The task: What you return should match the data below exactly, with every entry reproduced.

Stored items

* * *

DFT results

tetragonal LaTiAl2O6 (P4/mmm) by PBE -> electronic DOS in a window of about ±0.2 eV centered on the Fermi energy 0.194 states/eV per atom, spin polarization near the Fermi level 99.99 %, largest single-site spin moment (m_max) 0.963 μB
rhombohedral ordered Zr0.5Ti0.5N (R-3m) by LDA -> electronic DOS in a window of about ±0.2 eV centered on the Fermi energy 0.403 states/eV per atom, average electron speed at the Fermi level 6.561 10⁵ m/s
orthorhombic YZnIn (Imma) by PBE -> electronic DOS in a window of about ±0.2 eV centered on the Fermi energy 0.828 states/eV per atom
tetragonal Ni3Cu (I4/mmm) by PBEsol -> electronic DOS in a window of about ±0.2 eV centered on the Fermi energy 1.291 states/eV per atom, average electron speed at the Fermi level 2.095 10⁵ m/s, spin polarization near the Fermi level -69.05 %, largest single-site spin moment (m_max) 0.582 μB
PtTe2 (P-3m1) by LDA -> electronic DOS in a window of about ±0.2 eV centered on the Fermi energy 0.422 states/eV per atom, G_H 36.84 GPa, VRH Young's modulus 94.54 GPa, single-crystal elastic constant C11 156.8 GPa, single-crystal elastic constant C12 58.09 GPa, single-crystal elastic constant C13 50.17 GPa
monoclinic BaCaCd4Sb4 (P2/m), +4.5% strain along the [010] axis, no transverse cell relaxation by revPBE (remark: doubtful) -> electronic DOS in a window of about ±0.2 eV centered on the Fermi energy 0.035 states/eV per atom
orthorhombic ThMnSe3 (Cmcm) by r2SCAN (remark: not the ground state) -> electronic DOS in a window of about ±0.2 eV centered on the Fermi energy 0.041 states/eV per atom, spin polarization near the Fermi level 6.52 %, largest single-site spin moment (m_max) 4.256 μB
monoclinic Hf2TaNb2C5 (C2/m), strained +1.12% in shear between [100] and [010] by PBEsol -> electronic DOS in a window of about ±0.2 eV centered on the Fermi energy 0.309 states/eV per atom, strain-induced change in total energy 1.138 meV per atom, shear stress 2.875 GPa
trigonal Pb3SiC2 (P3m1) by rev-vdW-DF2 -> electronic DOS in a window of about ±0.2 eV centered on the Fermi energy 0.311 states/eV per atom
tetragonal MnFeCo6 (P4/mmm) by WC -> electronic DOS in a window of about ±0.2 eV centered on the Fermi energy 1.519 states/eV per atom, spin polarization near the Fermi level -17.54 %, largest single-site spin moment (m_max) 2.540 μB
orthorhombic Y2Re4SiGeC2 (Amm2), at 6 GPa by optB88-vdW -> electronic DOS in a window of about ±0.2 eV centered on the Fermi energy 0.493 states/eV per atom
hexagonal YNi5 (P6/mmm), +3% equibiaxial strain in (0001), other strain components zero by PBEsol -> electronic DOS in a window of about ±0.2 eV centered on the Fermi energy 1.092 states/eV per atom, spin polarization near the Fermi level -28.52 %, largest single-site spin moment (m_max) 0.351 μB, strain-induced change in total energy 25.15 meV per atom, mean in-plane stress (negative in compression) 9.874 GPa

* * *

Written reply:
DFT results

tetragonal LaTiAl2O6 (P4/mmm) by PBE -> electronic DOS in a window of about ±0.2 eV centered on the Fermi energy 0.194 states/eV per atom, spin polarization near the Fermi level 99.99 %, largest single-site spin moment (m_max) 0.963 μB
rhombohedral ordered Zr0.5Ti0.5N (R-3m) by LDA -> electronic DOS in a window of about ±0.2 eV centered on the Fermi energy 0.403 states/eV per atom, average electron speed at the Fermi level 6.561 10⁵ m/s
orthorhombic YZnIn (Imma) by PBE -> electronic DOS in a window of about ±0.2 eV centered on the Fermi energy 0.828 states/eV per atom
tetragonal Ni3Cu (I4/mmm) by PBEsol -> electronic DOS in a window of about ±0.2 eV centered on the Fermi energy 1.291 states/eV per atom, average electron speed at the Fermi level 2.095 10⁵ m/s, spin polarization near the Fermi level -69.05 %, largest single-site spin moment (m_max) 0.582 μB
PtTe2 (P-3m1) by LDA -> electronic DOS in a window of about ±0.2 eV centered on the Fermi energy 0.422 states/eV per atom, G_H 36.84 GPa, VRH Young's modulus 94.54 GPa, single-crystal elastic constant C11 156.8 GPa, single-crystal elastic constant C12 58.09 GPa, single-crystal elastic constant C13 50.17 GPa
monoclinic BaCaCd4Sb4 (P2/m), +4.5% strain along the [010] axis, no transverse cell relaxation by revPBE (remark: doubtful) -> electronic DOS in a window of about ±0.2 eV centered on the Fermi energy 0.035 states/eV per atom
orthorhombic ThMnSe3 (Cmcm) by r2SCAN (remark: not the ground state) -> electronic DOS in a window of about ±0.2 eV centered on the Fermi energy 0.041 states/eV per atom, spin polarization near the Fermi level 6.52 %, largest single-site spin moment (m_max) 4.256 μB
monoclinic Hf2TaNb2C5 (C2/m), strained +1.12% in shear between [100] and [010] by PBEsol -> electronic DOS in a window of about ±0.2 eV centered on the Fermi energy 0.309 states/eV per atom, strain-induced change in total energy 1.138 meV per atom, shear stress 2.875 GPa
trigonal Pb3SiC2 (P3m1) by rev-vdW-DF2 -> electronic DOS in a window of about ±0.2 eV centered on the Fermi energy 0.311 states/eV per atom
tetragonal MnFeCo6 (P4/mmm) by WC -> electronic DOS in a window of about ±0.2 eV centered on the Fermi energy 1.519 states/eV per atom, spin polarization near the Fermi level -17.54 %, largest single-site spin moment (m_max) 2.540 μB
orthorhombic Y2Re4SiGeC2 (Amm2), at 6 GPa by optB88-vdW -> electronic DOS in a window of about ±0.2 eV centered on the Fermi energy 0.493 states/eV per atom
hexagonal YNi5 (P6/mmm), +3% equibiaxial strain in (0001), other strain components zero by PBEsol -> electronic DOS in a window of about ±0.2 eV centered on the Fermi energy 1.092 states/eV per atom, spin polarization near the Fermi level -28.52 %, largest single-site spin moment (m_max) 0.351 μB, strain-induced change in total energy 25.15 meV per atom, mean in-plane stress (negative in compression) 9.874 GPa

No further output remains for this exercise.